* PROBLEM
Send back exactly the lines from the opening line of the records below through the one with "Se 1.986 1.33 20.414".

* EXTRACTED MATERIAL
────
Relaxed surfaces of TlMg6Zn7Te7Se7 (R3)

Miller indices refer to the conventional cell with roughly a = 11.4 Å, c = 41.7 Å. A slab's termination, or an adsorbate's site, needn't be the most stable one. Unless it was free, the lattice is the bulk crystal's, which may come from another functional.

A (10-11) slab (24 Mg, 28 Se, 28 Te, 4 Tl and 28 Zn atoms), relaxed in r2SCAN with the first 62 atoms held:
112
Lattice="11.4387 0 0 -5.7194 14.324 0 0 0 33.4778" pbc="T T F"
Te 9.018 2.725 11.532
Mg -3.32 12.738 11.63
Se 5.719 13.604 11.8
Zn -0.784 8.991 11.874
Mg 1.624 5.733 12.148
Te -3.254 9.956 12.176
Zn 4.047 1.912 12.524
Se -0.798 6.586 12.52
Te 1.673 3.023 12.793
Mg 0.921 13.033 13.005
Se -1.52 13.86 13.123
Zn 3.288 9.356 13.297
Tl 5.719 5.866 13.633
Te 0.821 10.261 13.575
Se 3.213 6.918 13.89
Zn 8.28 2.267 14.02
Mg 4.835 13.343 14.185
Te 5.719 3.102 14.288
Zn 7.348 9.676 14.649
Se 2.453 14.233 14.696
Te 4.898 10.613 14.947
Mg -1.586 6.298 14.975
Zn 0.856 2.556 15.271
Se 7.399 7.248 15.283
Se 0.956 0.155 15.456
Mg -2.419 13.631 15.529
Te 9.839 3.575 15.676
Zn 0 9.914 16.067
Te -2.441 10.908 16.306
Mg 2.436 6.637 16.407
Se 0 7.504 16.638
Zn 4.831 2.935 16.839
Te 2.395 3.892 17.017
Mg 1.497 13.999 17.082
Se 4.786 0.516 17.258
Zn 4.11 10.319 17.48
Te 1.62 11.236 17.69
Mg 6.489 7.061 17.753
Se 4.053 7.886 18.006
Zn 8.871 3.24 18.157
Tl 0 0.568 18.282
Te 6.467 4.34 18.353
Se 8.497 0.948 18.802
Zn -3.326 10.632 18.802
Te 5.719 11.662 19.047
Mg -0.85 7.27 19.08
Se -3.255 8.204 19.351
Zn 1.712 3.581 19.599
Te -0.795 4.531 19.713
Mg 4.204 0.345 19.78
Zn 0.802 10.989 20.191
Se 1.986 1.33 20.414
Te -1.645 11.912 20.431
Mg 3.326 7.709 20.491
Se 0.826 8.531 20.698
Zn 5.719 3.946 20.875
Te 3.299 5.008 21.172
Mg 8.119 0.698 21.27
Se 5.719 1.564 21.439
Zn 4.935 11.274 21.514
Mg 7.344 8.016 21.787
Te 2.466 12.24 21.815
Te 7.954 1.578 7.278
Zn 10.145 0.452 7.701
Se 4.759 12.445 7.728
Tl 0.858 12.848 7.677
Te 7.288 8.944 7.859
Mg -4.336 11.664 8.19
Se -1.782 5.639 8.36
Zn -1.818 8.015 8.473
Te 0.71 1.987 8.616
Mg 0.457 4.719 8.743
Zn 2.978 0.901 9.123
Se -2.392 12.913 9.177
Te -0.017 9.601 9.375
Se 2.453 6.009 9.664
Zn 2.19 8.438 9.746
Zn 7.584 1.28 9.826
Te 4.967 2.277 10.038
Mg 4.768 4.979 9.955
Mg 4.048 12.436 10.2
Zn 6.638 8.743 10.396
Se 1.698 13.29 10.564
Mg 9.03 5.425 10.835
Te 4.162 9.666 10.808
Se 6.603 6.319 10.962
Zn -0.015 1.682 11.271
Se 4.952 8.888 22.092
Zn -1.564 4.289 22.264
Te 7.413 5.271 22.43
Mg 0.96 1.097 22.763
Se 9.889 1.844 22.75
Zn -2.231 11.567 22.857
Te -4.866 12.578 23.177
Tl 0.262 8.072 23.412
Se -2.385 9.132 23.388
Zn 2.537 4.538 23.768
Mg 4.735 1.219 23.965
Te -0.019 5.367 24.084
Se 2.441 2.206 24.422
Zn 1.5 11.859 24.367
Zn 6.056 4.541 24.569
Mg 4.254 8.591 24.623
Mg 8.535 1.286 24.831
Te -1.021 12.713 24.809
Se 1.798 9.509 24.972
Mg -3.505 10.647 25.114
Zn 5.052 11.969 25.308
Te 4.088 5.92 25.391
Se 6.428 2.402 25.497
Te 3.013 13.209 26.105
Se 5.835 9.94 26.241

A (10-11) slab (24 Mg, 28 Se, 28 Te, 4 Tl and 28 Zn atoms), relaxed in r2SCAN with the first 62 atoms held:
112
Lattice="11.4387 0 0 -5.7194 14.324 0 0 0 33.6796" pbc="T T F"
Te 0.821 10.261 11.613
Tl 5.719 5.866 11.671
Se 3.213 6.918 11.928
Zn 8.28 2.267 12.058
Mg 4.835 13.343 12.223
Te 5.719 3.102 12.326
Zn 7.348 9.676 12.686
Se 2.453 14.233 12.734
Mg -1.586 6.298 13.012
Te 4.898 10.613 12.985
Zn 0.856 2.556 13.309
Se 7.399 7.248 13.321
Se 0.956 0.155 13.494
Mg -2.419 13.631 13.566
Te 9.839 3.575 13.714
Zn 0 9.914 14.105
Te -2.441 10.908 14.344
Mg 2.436 6.637 14.445
Se 0 7.504 14.676
Zn 4.831 2.935 14.877
Te 2.395 3.892 15.055
Mg 1.497 13.999 15.119
Se 4.786 0.516 15.296
Zn 4.11 10.319 15.517
Te 1.62 11.236 15.728
Mg 6.489 7.061 15.791
Se 4.053 7.886 16.044
Zn 8.871 3.24 16.195
Tl 0 0.568 16.319
Te 6.467 4.34 16.391
Se 8.497 0.948 16.84
Zn -3.326 10.632 16.839
Mg -0.85 7.27 17.118
Te 5.719 11.662 17.085
Se -3.255 8.204 17.388
Zn 1.712 3.581 17.637
Mg 4.204 0.345 17.818
Te -0.795 4.531 17.751
Zn 0.802 10.989 18.229
Se 1.986 1.33 18.452
Mg 3.326 7.709 18.529
Te -1.645 11.912 18.468
Se 0.826 8.531 18.736
Zn 5.719 3.946 18.913
Te 3.299 5.008 19.21
Mg 8.119 0.698 19.307
Se 5.719 1.564 19.477
Zn 4.935 11.274 19.551
Mg 7.344 8.016 19.825
Te 2.466 12.24 19.853
Zn -1.673 4.196 20.201
Se 4.921 8.87 20.197
Te 7.392 5.307 20.47
Mg 0.921 0.993 20.682
Se 9.919 1.82 20.8
Zn -2.431 11.64 20.974
Tl 0 8.15 21.31
Te -4.898 12.545 21.252
Se -2.506 9.201 21.568
Zn 2.561 4.55 21.697
Mg 4.835 1.303 21.862
Te 0 5.385 21.965
Te -0.043 9.286 7.294
Se 7.103 6.612 7.61
Zn 2.092 8.108 7.783
Se 2.694 5.844 7.92
Te 4.918 2.537 8.053
Se 1.472 13.264 8.527
Zn 7.06 1.292 8.566
Mg 5.105 5.32 8.57
Mg 3.719 12.284 8.742
Zn 6.522 8.536 8.85
Te 4.13 9.579 8.809
Mg 8.767 5.649 9.203
Te 8.986 2.809 9.487
Zn -0.623 9.023 9.749
Se 5.651 13.649 9.694
Zn -0.149 1.743 9.845
Mg 1.637 5.796 10.21
Te -3.193 9.932 10.18
Mg -3.492 12.647 10.208
Zn 4.183 2 10.492
Se -0.81 6.627 10.574
Te 1.748 3.061 10.861
Mg 0.871 13 11.011
Se -1.555 13.913 11.135
Zn 3.275 9.292 11.393
Se 2.487 2.195 22.313
Zn 1.752 12.005 22.401
Te -0.756 12.896 22.552
Mg 4.222 8.661 22.693
Se 1.726 9.534 22.88
Zn 6.66 4.8 22.962
Mg 9.107 1.562 23.297
Se 6.638 2.403 23.349
Te 4.176 5.899 23.265
Zn 5.692 12.12 23.848
Mg -3.395 8.853 24.135
Te 3.289 13.182 24.077
Se 5.701 9.762 24.362
Zn -0.884 5.076 24.66
Te 8.103 6.064 24.734
Zn -2.071 12.126 24.675
Mg 1.68 1.935 24.805
Se -0.762 2.71 24.936
Mg 0.399 8.877 24.974
Zn 2.778 5.231 25.374
Te -4.086 13.494 25.375
Se -1.695 10.022 25.657
Tl 6.194 3.44 26.121
Te 0.717 6.486 26.214
Se 3.253 3.197 26.417

A (10-14) slab (24 Mg, 28 Se, 28 Te, 4 Tl and 28 Zn atoms), relaxed in r2SCAN with the first 56 atoms held:
112
Lattice="11.4387 0 0 0 19.2024 0 0 0 30.0425" pbc="T T F"
Mg 0.769 18.162 11.425
Mg 0.921 8.556 11.511
Zn 6.575 13.021 11.54
Zn 6.522 3.581 11.562
Se 2.465 0.751 12.233
Te 8.185 5.478 12.338
Mg 4.835 9.416 12.376
Se 2.453 10.443 12.372
Te 8.114 15.052 12.379
Mg 4.869 19.01 12.468
Zn 10.654 4.492 12.562
Zn 10.551 14.135 12.706
Se 6.676 11.037 12.905
Se 6.546 1.709 13.235
Te 0.748 16.11 13.31
Te 0.821 6.445 13.396
Mg 9.02 10.339 13.394
Mg 9.045 0.895 13.468
Zn 3.288 5.522 13.609
Zn 3.152 15.06 13.693
Se 10.641 2.736 14.328
Se 10.505 12.253 14.283
Mg 1.624 1.811 14.435
Te 4.898 7.438 14.406
Te 4.924 16.958 14.391
Zn 7.348 6.478 14.618
Mg 1.497 11.437 14.552
Zn 7.431 16.08 14.768
Tl 5.719 12.812 15.142
Se 3.213 3.711 15.347
Te 8.997 8.375 15.433
Se 2.778 13.402 15.401
Te 9.018 18.103 15.412
Tl 5.719 2.673 15.652
Zn 0 7.396 15.725
Zn 0 17.036 15.689
Se 7.399 4.696 16.386
Te 1.673 18.994 16.353
Te 1.62 9.353 16.465
Mg 9.923 13.371 16.55
Mg 9.853 3.719 16.596
Se 7.705 14.541 16.603
Zn 4.11 8.454 16.744
Zn 4.047 17.898 16.677
Se 0 5.598 17.429
Te 5.719 10.403 17.425
Se 0 15.259 17.373
Te 5.719 0.61 17.606
Mg 2.436 4.732 17.664
Zn 8.113 9.389 17.73
Mg 2.4 14.424 17.661
Zn 8.28 18.956 17.794
Se 4.053 6.614 18.42
Se 4.199 16.144 18.389
Te 9.794 11.314 18.496
Te 9.839 1.716 18.57
Te 10.64 0.741 7.205
Te 10.859 10.621 7.219
Te 3.235 1.804 8.107
Te 3.261 11.482 8.224
Zn 1.403 19.17 8.182
Zn 1.48 9.59 8.254
Zn 5.464 1.066 9.084
Zn 5.541 10.695 9.087
Te 7.424 12.408 9.112
Te 7.359 2.757 9.226
Se 1.536 7.465 9.279
Se 1.513 17.052 9.254
Zn 9.821 1.726 9.44
Zn 9.876 11.352 9.488
Mg 3.816 6.765 9.857
Mg 3.765 16.39 10.004
Se 5.717 8.433 10.077
Te 11.395 3.709 10.204
Se 5.711 18.065 10.194
Te 11.38 13.374 10.31
Zn 2.277 2.555 10.458
Zn 2.265 12.218 10.576
Mg 8.042 7.839 10.924
Mg 8.049 17.357 10.921
Se 9.937 9.432 11.185
Te 4.041 4.458 11.332
Se 9.797 19.102 11.252
Te 4.082 14.05 11.423
Zn 0.958 0.787 18.741
Mg 6.474 5.656 18.66
Zn 0.891 10.451 18.808
Mg 6.632 15.219 18.777
Mg 10.658 7.276 19.168
Mg 10.665 16.784 19.212
Se 8.152 7.515 19.412
Se 8.195 17.197 19.55
Te 2.368 2.77 19.673
Te 2.377 12.412 19.669
Zn 4.855 11.416 19.842
Zn 4.811 1.852 20.021
Mg 3.353 8.262 20.188
Mg 3.416 17.724 20.184
Se 0.94 18.129 20.427
Se 0.875 8.567 20.496
Te 6.41 3.82 20.717
Zn 8.468 11.917 20.712
Zn 8.489 2.36 20.766
Te 6.398 13.39 20.787
Mg 7.3 9.056 21.304
Mg 7.36 18.712 21.445
Se 4.878 9.606 21.567
Se 4.892 19.145 21.578
Tl 0.56 1.183 22.49
Se 8.973 10.462 22.485
Tl 0.509 10.849 22.493
Se 8.996 0.981 22.592

A (10-14) slab (24 Mg, 28 Se, 28 Te, 4 Tl and 28 Zn atoms), relaxed in r2SCAN with the first 56 atoms held:
112
Lattice="11.4387 0 0 0 19.2024 0 0 0 30.0425" pbc="T T F"
Mg 0.769 18.162 11.425
Mg 0.921 8.556 11.511
Zn 6.575 13.021 11.54
Zn 6.522 3.581 11.562
Se 2.465 0.751 12.233
Te 8.185 5.478 12.338
Mg 4.835 9.416 12.376
Se 2.453 10.443 12.372
Te 8.114 15.052 12.379
Mg 4.869 19.01 12.468
Zn 10.654 4.492 12.562
Zn 10.551 14.135 12.706
Se 6.676 11.037 12.905
Se 6.546 1.709 13.235
Te 0.748 16.11 13.31
Te 0.821 6.445 13.396
Mg 9.02 10.339 13.394
Mg 9.045 0.895 13.468
Zn 3.288 5.522 13.609
Zn 3.152 15.06 13.693
Se 10.641 2.736 14.328
Se 10.505 12.253 14.283
Mg 1.624 1.811 14.435
Te 4.898 7.438 14.406
Te 4.924 16.958 14.391
Zn 7.348 6.478 14.618
Mg 1.497 11.437 14.552
Zn 7.431 16.08 14.768
Tl 5.719 12.812 15.142
Se 3.213 3.711 15.347
Te 8.997 8.375 15.433
Se 2.778 13.402 15.401
Te 9.018 18.103 15.412
Tl 5.719 2.673 15.652
Zn 0 7.396 15.725
Zn 0 17.036 15.689
Se 7.399 4.696 16.386
Te 1.673 18.994 16.353
Te 1.62 9.353 16.465
Mg 9.923 13.371 16.55
Mg 9.853 3.719 16.596
Se 7.705 14.541 16.603
Zn 4.11 8.454 16.744
Zn 4.047 17.898 16.677
Se 0 5.598 17.429
Te 5.719 10.403 17.425
Se 0 15.259 17.373
Te 5.719 0.61 17.606
Mg 2.436 4.732 17.664
Zn 8.113 9.389 17.73
Mg 2.4 14.424 17.661
Zn 8.28 18.956 17.794
Se 4.053 6.614 18.42
Se 4.199 16.144 18.389
Te 9.794 11.314 18.496
Te 9.839 1.716 18.57
Te 10.609 0.693 7.223
Te 10.774 10.527 7.226
Te 3.23 1.805 8.108
Zn 1.458 9.61 8.248
Te 3.249 11.48 8.223
Zn 1.4 19.176 8.184
Zn 5.46 1.066 9.081
Zn 5.527 10.703 9.075
Te 7.415 12.41 9.116
Te 7.356 2.754 9.226
Se 1.533 7.475 9.277
Se 1.511 17.053 9.254
Zn 9.811 1.723 9.451
Zn 9.85 11.353 9.496
Mg 3.812 6.776 9.857
Mg 3.764 16.385 10.002
Se 5.717 8.44 10.079
Te 11.393 3.702 10.205
Se 5.707 18.064 10.193
Te 11.375 13.36 10.307
Zn 2.277 2.56 10.462
Zn 2.261 12.221 10.577
Mg 8.043 7.833 10.912
Mg 8.043 17.356 10.919
Se 9.932 9.428 11.195
Te 4.043 4.464 11.331
Se 9.795 19.096 11.257
Te 4.084 14.05 11.428
Zn 0.959 0.788 18.74
Mg 6.473 5.653 18.66
Zn 0.892 10.45 18.806
Mg 6.628 15.218 18.78
Mg 10.656 7.275 19.166
Mg 10.667 16.785 19.211
Se 8.149 7.515 19.412
Se 8.196 17.193 19.547
Te 2.369 2.77 19.673
Te 2.374 12.412 19.669
Zn 4.853 11.418 19.841
Zn 4.813 1.852 20.019
Mg 3.349 8.258 20.189
Mg 3.416 17.724 20.184
Se 0.94 18.13 20.427
Se 0.872 8.567 20.495
Te 6.409 3.82 20.719
Zn 8.469 11.917 20.712
Zn 8.488 2.359 20.765
Te 6.397 13.388 20.788
Mg 7.298 9.053 21.306
Mg 7.36 18.709 21.441
Se 4.876 9.606 21.563
Se 4.893 19.145 21.578
Tl 0.559 1.186 22.488
Se 8.97 10.462 22.487
Tl 0.505 10.853 22.486
Se 8.995 0.977 22.589

A (0001) slab (12 Mg, 14 Se, 14 Te, 2 Tl and 14 Zn atoms), relaxed in r2SCAN with the first 14 atoms held:
56
Lattice="11.4387 0 0 -5.7194 9.9062 0 0 0 28.2279" pbc="T T F"
Mg 2.4 0.365 14.238
Mg 9.923 1.896 14.238
Mg 1.497 4.676 14.208
Mg -2.419 6.272 14.208
Mg 4.835 7.646 14.238
Mg 0.921 8.865 14.208
Tl 5.719 3.302 14.8
Se 0 0 15.042
Se -0.933 4.31 14.986
Se 2.453 6.943 14.986
Se -1.52 8.56 14.986
Se 7.705 1.052 15.05
Se 2.778 2.708 15.05
Se 6.676 6.147 15.05
Se 4.85 0.941 7.905
Se 0.811 2.248 7.856
Se 8.199 3.73 7.905
Se 4.109 5.236 7.905
Se 0 6.604 7.879
Se -4.178 8.08 7.856
Se 3.367 9.485 7.856
Mg 7.35 1.32 8.142
Mg 3.187 2.88 8.142
Mg -0.723 4.17 8.091
Mg 6.62 5.706 8.142
Mg 2.469 7.195 8.091
Mg -1.746 8.447 8.091
Zn 0.788 2.259 10.314
Zn -4.157 8.094 10.314
Zn 3.369 9.459 10.314
Zn 4.897 0.947 10.508
Zn 8.171 3.767 10.508
Zn 4.091 5.192 10.508
Zn 0 6.604 10.483
Te 2.444 0.46 11.329
Te 9.818 1.887 11.329
Te 5.719 3.302 11.334
Te 1.611 4.67 11.277
Te -2.48 6.176 11.277
Te 4.896 7.56 11.329
Te 0.87 8.966 11.277
Zn -0.897 4.133 17.516
Zn 2.588 7.063 17.516
Zn -1.692 8.616 17.516
Zn 0 0 17.627
Zn 7.418 1.332 17.557
Zn 3.164 2.816 17.557
Zn 6.576 5.758 17.557
Te 0 6.604 18.178
Te 4.918 1.001 18.419
Te 8.113 3.759 18.419
Te 4.127 5.146 18.419
Te 0.747 2.373 18.559
Te -4.038 8.073 18.559
Te 3.291 9.367 18.559
Tl 0 6.604 21.189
────
* PROBLEM SOLUTION
Relaxed surfaces of TlMg6Zn7Te7Se7 (R3)

Miller indices refer to the conventional cell with roughly a = 11.4 Å, c = 41.7 Å. A slab's termination, or an adsorbate's site, needn't be the most stable one. Unless it was free, the lattice is the bulk crystal's, which may come from another functional.

A (10-11) slab (24 Mg, 28 Se, 28 Te, 4 Tl and 28 Zn atoms), relaxed in r2SCAN with the first 62 atoms held:
112
Lattice="11.4387 0 0 -5.7194 14.324 0 0 0 33.4778" pbc="T T F"
Te 9.018 2.725 11.532
Mg -3.32 12.738 11.63
Se 5.719 13.604 11.8
Zn -0.784 8.991 11.874
Mg 1.624 5.733 12.148
Te -3.254 9.956 12.176
Zn 4.047 1.912 12.524
Se -0.798 6.586 12.52
Te 1.673 3.023 12.793
Mg 0.921 13.033 13.005
Se -1.52 13.86 13.123
Zn 3.288 9.356 13.297
Tl 5.719 5.866 13.633
Te 0.821 10.261 13.575
Se 3.213 6.918 13.89
Zn 8.28 2.267 14.02
Mg 4.835 13.343 14.185
Te 5.719 3.102 14.288
Zn 7.348 9.676 14.649
Se 2.453 14.233 14.696
Te 4.898 10.613 14.947
Mg -1.586 6.298 14.975
Zn 0.856 2.556 15.271
Se 7.399 7.248 15.283
Se 0.956 0.155 15.456
Mg -2.419 13.631 15.529
Te 9.839 3.575 15.676
Zn 0 9.914 16.067
Te -2.441 10.908 16.306
Mg 2.436 6.637 16.407
Se 0 7.504 16.638
Zn 4.831 2.935 16.839
Te 2.395 3.892 17.017
Mg 1.497 13.999 17.082
Se 4.786 0.516 17.258
Zn 4.11 10.319 17.48
Te 1.62 11.236 17.69
Mg 6.489 7.061 17.753
Se 4.053 7.886 18.006
Zn 8.871 3.24 18.157
Tl 0 0.568 18.282
Te 6.467 4.34 18.353
Se 8.497 0.948 18.802
Zn -3.326 10.632 18.802
Te 5.719 11.662 19.047
Mg -0.85 7.27 19.08
Se -3.255 8.204 19.351
Zn 1.712 3.581 19.599
Te -0.795 4.531 19.713
Mg 4.204 0.345 19.78
Zn 0.802 10.989 20.191
Se 1.986 1.33 20.414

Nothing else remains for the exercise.